__Task goal__
Within the data that follows, set down exactly the lines from the one containing "Answer: average Sc Bader charge 1.59" through the one containing "Task: estimate the r2SCAN+rVV10 result for monoclinic", both ends included.

__Records for the task__
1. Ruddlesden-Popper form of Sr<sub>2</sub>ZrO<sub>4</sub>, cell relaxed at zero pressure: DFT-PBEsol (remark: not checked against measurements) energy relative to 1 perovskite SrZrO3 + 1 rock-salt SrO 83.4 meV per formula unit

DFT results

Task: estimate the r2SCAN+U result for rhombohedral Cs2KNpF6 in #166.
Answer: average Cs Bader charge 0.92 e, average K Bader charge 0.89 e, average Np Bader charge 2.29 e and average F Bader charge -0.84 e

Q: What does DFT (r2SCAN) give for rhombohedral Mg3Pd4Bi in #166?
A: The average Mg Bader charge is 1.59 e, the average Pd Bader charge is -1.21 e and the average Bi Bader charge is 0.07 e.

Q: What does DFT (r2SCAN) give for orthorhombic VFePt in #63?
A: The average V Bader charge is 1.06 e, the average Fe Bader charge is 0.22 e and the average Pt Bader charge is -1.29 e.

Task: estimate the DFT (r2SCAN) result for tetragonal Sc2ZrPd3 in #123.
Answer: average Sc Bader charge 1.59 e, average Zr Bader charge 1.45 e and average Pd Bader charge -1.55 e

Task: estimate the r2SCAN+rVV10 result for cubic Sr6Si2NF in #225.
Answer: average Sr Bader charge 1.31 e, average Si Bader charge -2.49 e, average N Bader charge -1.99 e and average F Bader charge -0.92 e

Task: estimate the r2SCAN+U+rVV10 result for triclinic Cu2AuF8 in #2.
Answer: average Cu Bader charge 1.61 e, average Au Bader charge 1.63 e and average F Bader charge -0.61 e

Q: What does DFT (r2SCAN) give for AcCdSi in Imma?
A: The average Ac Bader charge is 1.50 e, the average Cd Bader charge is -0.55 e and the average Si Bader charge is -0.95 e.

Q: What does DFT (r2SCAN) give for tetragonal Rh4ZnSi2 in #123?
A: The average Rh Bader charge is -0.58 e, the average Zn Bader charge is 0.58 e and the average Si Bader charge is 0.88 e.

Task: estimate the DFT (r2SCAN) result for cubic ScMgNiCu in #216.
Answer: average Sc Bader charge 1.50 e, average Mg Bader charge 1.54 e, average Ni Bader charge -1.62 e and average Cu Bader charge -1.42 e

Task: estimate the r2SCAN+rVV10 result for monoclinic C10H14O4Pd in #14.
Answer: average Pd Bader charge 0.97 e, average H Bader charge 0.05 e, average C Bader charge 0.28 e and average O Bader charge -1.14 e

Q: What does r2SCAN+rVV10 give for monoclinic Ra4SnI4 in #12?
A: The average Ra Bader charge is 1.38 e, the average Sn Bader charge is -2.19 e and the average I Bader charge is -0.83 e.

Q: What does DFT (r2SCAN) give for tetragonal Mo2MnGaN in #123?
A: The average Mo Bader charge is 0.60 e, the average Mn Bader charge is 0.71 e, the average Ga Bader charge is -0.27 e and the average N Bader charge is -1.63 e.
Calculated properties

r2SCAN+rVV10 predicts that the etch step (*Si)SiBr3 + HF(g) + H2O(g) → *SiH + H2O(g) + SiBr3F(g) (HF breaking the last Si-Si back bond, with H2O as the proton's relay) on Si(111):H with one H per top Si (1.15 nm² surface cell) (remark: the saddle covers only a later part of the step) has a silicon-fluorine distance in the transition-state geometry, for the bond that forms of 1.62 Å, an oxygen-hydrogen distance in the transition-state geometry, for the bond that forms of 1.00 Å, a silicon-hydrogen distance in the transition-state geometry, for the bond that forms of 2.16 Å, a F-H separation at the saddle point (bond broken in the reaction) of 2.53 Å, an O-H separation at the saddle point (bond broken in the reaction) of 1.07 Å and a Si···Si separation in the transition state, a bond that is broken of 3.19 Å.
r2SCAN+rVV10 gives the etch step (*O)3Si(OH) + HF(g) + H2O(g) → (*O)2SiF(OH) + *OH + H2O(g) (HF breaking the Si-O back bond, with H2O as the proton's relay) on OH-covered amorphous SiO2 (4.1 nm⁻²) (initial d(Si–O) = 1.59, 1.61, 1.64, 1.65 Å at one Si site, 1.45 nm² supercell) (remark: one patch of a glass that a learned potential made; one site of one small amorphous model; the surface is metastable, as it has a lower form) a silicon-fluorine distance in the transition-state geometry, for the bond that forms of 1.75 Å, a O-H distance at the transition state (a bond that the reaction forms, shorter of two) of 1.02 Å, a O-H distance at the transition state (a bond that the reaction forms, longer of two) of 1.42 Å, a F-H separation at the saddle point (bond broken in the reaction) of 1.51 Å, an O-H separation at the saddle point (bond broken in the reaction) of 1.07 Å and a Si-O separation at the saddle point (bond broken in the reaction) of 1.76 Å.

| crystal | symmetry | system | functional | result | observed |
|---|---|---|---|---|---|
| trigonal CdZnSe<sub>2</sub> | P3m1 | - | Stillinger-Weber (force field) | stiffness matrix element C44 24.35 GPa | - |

__Expected answer__
Answer: average Sc Bader charge 1.59 e, average Zr Bader charge 1.45 e and average Pd Bader charge -1.55 e

Task: estimate the r2SCAN+rVV10 result for cubic Sr6Si2NF in #225.
Answer: average Sr Bader charge 1.31 e, average Si Bader charge -2.49 e, average N Bader charge -1.99 e and average F Bader charge -0.92 e

Task: estimate the r2SCAN+U+rVV10 result for triclinic Cu2AuF8 in #2.
Answer: average Cu Bader charge 1.61 e, average Au Bader charge 1.63 e and average F Bader charge -0.61 e

Q: What does DFT (r2SCAN) give for AcCdSi in Imma?
A: The average Ac Bader charge is 1.50 e, the average Cd Bader charge is -0.55 e and the average Si Bader charge is -0.95 e.

Q: What does DFT (r2SCAN) give for tetragonal Rh4ZnSi2 in #123?
A: The average Rh Bader charge is -0.58 e, the average Zn Bader charge is 0.58 e and the average Si Bader charge is 0.88 e.

Task: estimate the DFT (r2SCAN) result for cubic ScMgNiCu in #216.
Answer: average Sc Bader charge 1.50 e, average Mg Bader charge 1.54 e, average Ni Bader charge -1.62 e and average Cu Bader charge -1.42 e

Task: estimate the r2SCAN+rVV10 result for monoclinic C10H14O4Pd in #14.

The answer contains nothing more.